> _To do_:
Return the entries below in full. Keep every word as it is.

> _Extracted records_:

==============================

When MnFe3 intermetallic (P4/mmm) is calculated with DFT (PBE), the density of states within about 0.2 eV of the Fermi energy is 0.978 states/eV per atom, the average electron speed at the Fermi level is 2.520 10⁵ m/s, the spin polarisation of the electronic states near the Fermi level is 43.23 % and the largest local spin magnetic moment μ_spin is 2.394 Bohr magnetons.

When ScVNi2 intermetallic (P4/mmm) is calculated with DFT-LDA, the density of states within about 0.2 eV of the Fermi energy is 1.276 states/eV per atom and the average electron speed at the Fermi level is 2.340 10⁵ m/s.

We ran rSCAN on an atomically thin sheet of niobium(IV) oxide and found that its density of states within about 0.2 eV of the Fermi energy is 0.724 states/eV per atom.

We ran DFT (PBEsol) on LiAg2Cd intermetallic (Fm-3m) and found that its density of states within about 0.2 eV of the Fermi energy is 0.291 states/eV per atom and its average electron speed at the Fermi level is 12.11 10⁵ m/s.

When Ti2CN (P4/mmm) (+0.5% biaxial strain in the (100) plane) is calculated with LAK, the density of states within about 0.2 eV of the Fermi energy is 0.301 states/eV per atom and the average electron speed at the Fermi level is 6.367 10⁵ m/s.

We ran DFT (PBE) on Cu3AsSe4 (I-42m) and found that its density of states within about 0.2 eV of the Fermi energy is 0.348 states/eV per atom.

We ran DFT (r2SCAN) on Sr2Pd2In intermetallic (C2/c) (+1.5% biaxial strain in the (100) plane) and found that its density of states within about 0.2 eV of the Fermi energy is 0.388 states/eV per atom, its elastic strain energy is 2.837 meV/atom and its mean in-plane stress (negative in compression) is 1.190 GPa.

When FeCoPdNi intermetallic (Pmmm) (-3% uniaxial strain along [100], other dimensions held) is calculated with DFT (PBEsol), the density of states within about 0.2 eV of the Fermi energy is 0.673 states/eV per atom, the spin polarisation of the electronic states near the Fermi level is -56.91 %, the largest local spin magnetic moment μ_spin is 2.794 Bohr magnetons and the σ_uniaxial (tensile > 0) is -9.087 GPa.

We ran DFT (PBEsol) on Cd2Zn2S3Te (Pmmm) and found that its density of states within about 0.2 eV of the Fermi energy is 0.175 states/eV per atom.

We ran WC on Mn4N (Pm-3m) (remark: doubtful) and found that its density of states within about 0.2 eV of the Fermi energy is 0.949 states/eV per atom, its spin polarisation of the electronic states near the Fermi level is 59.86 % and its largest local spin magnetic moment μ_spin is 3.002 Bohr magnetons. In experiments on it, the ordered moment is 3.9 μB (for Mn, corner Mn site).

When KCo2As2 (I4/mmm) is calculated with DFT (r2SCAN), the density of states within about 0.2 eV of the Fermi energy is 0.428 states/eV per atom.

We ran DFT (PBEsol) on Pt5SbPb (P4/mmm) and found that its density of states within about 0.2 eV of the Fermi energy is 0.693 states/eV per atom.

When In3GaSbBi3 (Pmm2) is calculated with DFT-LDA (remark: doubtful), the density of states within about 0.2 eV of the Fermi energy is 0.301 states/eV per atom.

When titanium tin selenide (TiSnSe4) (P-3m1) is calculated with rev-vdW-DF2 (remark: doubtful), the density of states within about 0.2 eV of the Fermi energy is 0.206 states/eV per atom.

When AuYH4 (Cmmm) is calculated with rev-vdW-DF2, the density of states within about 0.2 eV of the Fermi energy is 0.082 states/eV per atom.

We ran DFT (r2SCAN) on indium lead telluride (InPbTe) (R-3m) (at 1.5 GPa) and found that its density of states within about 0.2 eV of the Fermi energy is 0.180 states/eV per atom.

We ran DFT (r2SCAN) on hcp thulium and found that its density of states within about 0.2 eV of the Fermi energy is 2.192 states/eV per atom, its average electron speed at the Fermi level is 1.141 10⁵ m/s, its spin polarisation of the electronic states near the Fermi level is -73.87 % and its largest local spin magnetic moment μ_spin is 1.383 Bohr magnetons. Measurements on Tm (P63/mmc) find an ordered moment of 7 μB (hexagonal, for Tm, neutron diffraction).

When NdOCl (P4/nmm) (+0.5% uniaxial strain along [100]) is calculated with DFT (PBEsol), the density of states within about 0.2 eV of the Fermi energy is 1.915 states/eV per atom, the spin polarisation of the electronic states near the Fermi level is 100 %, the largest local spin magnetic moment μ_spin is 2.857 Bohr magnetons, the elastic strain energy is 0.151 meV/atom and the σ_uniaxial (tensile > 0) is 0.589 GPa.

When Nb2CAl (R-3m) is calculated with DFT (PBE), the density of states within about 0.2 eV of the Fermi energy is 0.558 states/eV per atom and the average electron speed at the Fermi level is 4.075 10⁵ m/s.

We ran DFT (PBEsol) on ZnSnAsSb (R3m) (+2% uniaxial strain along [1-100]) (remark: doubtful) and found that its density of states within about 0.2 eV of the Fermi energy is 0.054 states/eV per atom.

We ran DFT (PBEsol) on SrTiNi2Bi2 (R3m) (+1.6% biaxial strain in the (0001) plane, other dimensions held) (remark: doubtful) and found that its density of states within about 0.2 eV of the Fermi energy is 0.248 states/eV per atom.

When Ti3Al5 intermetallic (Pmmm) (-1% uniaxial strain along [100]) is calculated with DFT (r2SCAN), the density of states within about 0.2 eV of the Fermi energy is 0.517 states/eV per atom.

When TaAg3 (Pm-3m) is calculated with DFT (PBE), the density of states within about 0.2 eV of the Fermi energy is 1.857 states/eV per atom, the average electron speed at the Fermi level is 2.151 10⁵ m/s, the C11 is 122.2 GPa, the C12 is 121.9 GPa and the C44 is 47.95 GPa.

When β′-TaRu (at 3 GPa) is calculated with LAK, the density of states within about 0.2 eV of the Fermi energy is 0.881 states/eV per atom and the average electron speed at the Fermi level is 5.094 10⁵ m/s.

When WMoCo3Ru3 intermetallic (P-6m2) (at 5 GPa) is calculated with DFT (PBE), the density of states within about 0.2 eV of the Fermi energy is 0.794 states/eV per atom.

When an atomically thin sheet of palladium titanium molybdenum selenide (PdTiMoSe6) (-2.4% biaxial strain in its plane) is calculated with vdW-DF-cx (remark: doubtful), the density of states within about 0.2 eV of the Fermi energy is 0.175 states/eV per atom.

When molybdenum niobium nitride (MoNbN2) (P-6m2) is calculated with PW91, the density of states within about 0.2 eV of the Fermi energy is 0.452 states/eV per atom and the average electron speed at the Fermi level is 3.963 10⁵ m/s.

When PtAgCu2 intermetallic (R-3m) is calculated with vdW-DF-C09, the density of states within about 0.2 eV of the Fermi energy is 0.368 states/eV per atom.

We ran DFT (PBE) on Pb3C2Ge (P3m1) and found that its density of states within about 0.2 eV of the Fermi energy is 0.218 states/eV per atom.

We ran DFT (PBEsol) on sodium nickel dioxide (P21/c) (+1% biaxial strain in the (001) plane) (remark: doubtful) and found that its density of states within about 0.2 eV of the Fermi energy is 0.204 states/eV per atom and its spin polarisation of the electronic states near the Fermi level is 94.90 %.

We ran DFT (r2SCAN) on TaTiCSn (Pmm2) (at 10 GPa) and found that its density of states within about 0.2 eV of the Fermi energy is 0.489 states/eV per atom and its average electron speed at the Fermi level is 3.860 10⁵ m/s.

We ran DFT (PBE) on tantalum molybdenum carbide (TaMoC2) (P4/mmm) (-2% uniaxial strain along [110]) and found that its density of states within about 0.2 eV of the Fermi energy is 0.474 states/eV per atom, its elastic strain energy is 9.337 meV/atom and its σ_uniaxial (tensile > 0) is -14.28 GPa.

==============================

> _Answer section_:
When MnFe3 intermetallic (P4/mmm) is calculated with DFT (PBE), the density of states within about 0.2 eV of the Fermi energy is 0.978 states/eV per atom, the average electron speed at the Fermi level is 2.520 10⁵ m/s, the spin polarisation of the electronic states near the Fermi level is 43.23 % and the largest local spin magnetic moment μ_spin is 2.394 Bohr magnetons.

When ScVNi2 intermetallic (P4/mmm) is calculated with DFT-LDA, the density of states within about 0.2 eV of the Fermi energy is 1.276 states/eV per atom and the average electron speed at the Fermi level is 2.340 10⁵ m/s.

We ran rSCAN on an atomically thin sheet of niobium(IV) oxide and found that its density of states within about 0.2 eV of the Fermi energy is 0.724 states/eV per atom.

We ran DFT (PBEsol) on LiAg2Cd intermetallic (Fm-3m) and found that its density of states within about 0.2 eV of the Fermi energy is 0.291 states/eV per atom and its average electron speed at the Fermi level is 12.11 10⁵ m/s.

When Ti2CN (P4/mmm) (+0.5% biaxial strain in the (100) plane) is calculated with LAK, the density of states within about 0.2 eV of the Fermi energy is 0.301 states/eV per atom and the average electron speed at the Fermi level is 6.367 10⁵ m/s.

We ran DFT (PBE) on Cu3AsSe4 (I-42m) and found that its density of states within about 0.2 eV of the Fermi energy is 0.348 states/eV per atom.

We ran DFT (r2SCAN) on Sr2Pd2In intermetallic (C2/c) (+1.5% biaxial strain in the (100) plane) and found that its density of states within about 0.2 eV of the Fermi energy is 0.388 states/eV per atom, its elastic strain energy is 2.837 meV/atom and its mean in-plane stress (negative in compression) is 1.190 GPa.

When FeCoPdNi intermetallic (Pmmm) (-3% uniaxial strain along [100], other dimensions held) is calculated with DFT (PBEsol), the density of states within about 0.2 eV of the Fermi energy is 0.673 states/eV per atom, the spin polarisation of the electronic states near the Fermi level is -56.91 %, the largest local spin magnetic moment μ_spin is 2.794 Bohr magnetons and the σ_uniaxial (tensile > 0) is -9.087 GPa.

We ran DFT (PBEsol) on Cd2Zn2S3Te (Pmmm) and found that its density of states within about 0.2 eV of the Fermi energy is 0.175 states/eV per atom.

We ran WC on Mn4N (Pm-3m) (remark: doubtful) and found that its density of states within about 0.2 eV of the Fermi energy is 0.949 states/eV per atom, its spin polarisation of the electronic states near the Fermi level is 59.86 % and its largest local spin magnetic moment μ_spin is 3.002 Bohr magnetons. In experiments on it, the ordered moment is 3.9 μB (for Mn, corner Mn site).

When KCo2As2 (I4/mmm) is calculated with DFT (r2SCAN), the density of states within about 0.2 eV of the Fermi energy is 0.428 states/eV per atom.

We ran DFT (PBEsol) on Pt5SbPb (P4/mmm) and found that its density of states within about 0.2 eV of the Fermi energy is 0.693 states/eV per atom.

When In3GaSbBi3 (Pmm2) is calculated with DFT-LDA (remark: doubtful), the density of states within about 0.2 eV of the Fermi energy is 0.301 states/eV per atom.

When titanium tin selenide (TiSnSe4) (P-3m1) is calculated with rev-vdW-DF2 (remark: doubtful), the density of states within about 0.2 eV of the Fermi energy is 0.206 states/eV per atom.

When AuYH4 (Cmmm) is calculated with rev-vdW-DF2, the density of states within about 0.2 eV of the Fermi energy is 0.082 states/eV per atom.

We ran DFT (r2SCAN) on indium lead telluride (InPbTe) (R-3m) (at 1.5 GPa) and found that its density of states within about 0.2 eV of the Fermi energy is 0.180 states/eV per atom.

We ran DFT (r2SCAN) on hcp thulium and found that its density of states within about 0.2 eV of the Fermi energy is 2.192 states/eV per atom, its average electron speed at the Fermi level is 1.141 10⁵ m/s, its spin polarisation of the electronic states near the Fermi level is -73.87 % and its largest local spin magnetic moment μ_spin is 1.383 Bohr magnetons. Measurements on Tm (P63/mmc) find an ordered moment of 7 μB (hexagonal, for Tm, neutron diffraction).

When NdOCl (P4/nmm) (+0.5% uniaxial strain along [100]) is calculated with DFT (PBEsol), the density of states within about 0.2 eV of the Fermi energy is 1.915 states/eV per atom, the spin polarisation of the electronic states near the Fermi level is 100 %, the largest local spin magnetic moment μ_spin is 2.857 Bohr magnetons, the elastic strain energy is 0.151 meV/atom and the σ_uniaxial (tensile > 0) is 0.589 GPa.

When Nb2CAl (R-3m) is calculated with DFT (PBE), the density of states within about 0.2 eV of the Fermi energy is 0.558 states/eV per atom and the average electron speed at the Fermi level is 4.075 10⁵ m/s.

We ran DFT (PBEsol) on ZnSnAsSb (R3m) (+2% uniaxial strain along [1-100]) (remark: doubtful) and found that its density of states within about 0.2 eV of the Fermi energy is 0.054 states/eV per atom.

We ran DFT (PBEsol) on SrTiNi2Bi2 (R3m) (+1.6% biaxial strain in the (0001) plane, other dimensions held) (remark: doubtful) and found that its density of states within about 0.2 eV of the Fermi energy is 0.248 states/eV per atom.

When Ti3Al5 intermetallic (Pmmm) (-1% uniaxial strain along [100]) is calculated with DFT (r2SCAN), the density of states within about 0.2 eV of the Fermi energy is 0.517 states/eV per atom.

When TaAg3 (Pm-3m) is calculated with DFT (PBE), the density of states within about 0.2 eV of the Fermi energy is 1.857 states/eV per atom, the average electron speed at the Fermi level is 2.151 10⁵ m/s, the C11 is 122.2 GPa, the C12 is 121.9 GPa and the C44 is 47.95 GPa.

When β′-TaRu (at 3 GPa) is calculated with LAK, the density of states within about 0.2 eV of the Fermi energy is 0.881 states/eV per atom and the average electron speed at the Fermi level is 5.094 10⁵ m/s.

When WMoCo3Ru3 intermetallic (P-6m2) (at 5 GPa) is calculated with DFT (PBE), the density of states within about 0.2 eV of the Fermi energy is 0.794 states/eV per atom.

When an atomically thin sheet of palladium titanium molybdenum selenide (PdTiMoSe6) (-2.4% biaxial strain in its plane) is calculated with vdW-DF-cx (remark: doubtful), the density of states within about 0.2 eV of the Fermi energy is 0.175 states/eV per atom.

When molybdenum niobium nitride (MoNbN2) (P-6m2) is calculated with PW91, the density of states within about 0.2 eV of the Fermi energy is 0.452 states/eV per atom and the average electron speed at the Fermi level is 3.963 10⁵ m/s.

When PtAgCu2 intermetallic (R-3m) is calculated with vdW-DF-C09, the density of states within about 0.2 eV of the Fermi energy is 0.368 states/eV per atom.

We ran DFT (PBE) on Pb3C2Ge (P3m1) and found that its density of states within about 0.2 eV of the Fermi energy is 0.218 states/eV per atom.

We ran DFT (PBEsol) on sodium nickel dioxide (P21/c) (+1% biaxial strain in the (001) plane) (remark: doubtful) and found that its density of states within about 0.2 eV of the Fermi energy is 0.204 states/eV per atom and its spin polarisation of the electronic states near the Fermi level is 94.90 %.

We ran DFT (r2SCAN) on TaTiCSn (Pmm2) (at 10 GPa) and found that its density of states within about 0.2 eV of the Fermi energy is 0.489 states/eV per atom and its average electron speed at the Fermi level is 3.860 10⁵ m/s.

We ran DFT (PBE) on tantalum molybdenum carbide (TaMoC2) (P4/mmm) (-2% uniaxial strain along [110]) and found that its density of states within about 0.2 eV of the Fermi energy is 0.474 states/eV per atom, its elastic strain energy is 9.337 meV/atom and its σ_uniaxial (tensile > 0) is -14.28 GPa.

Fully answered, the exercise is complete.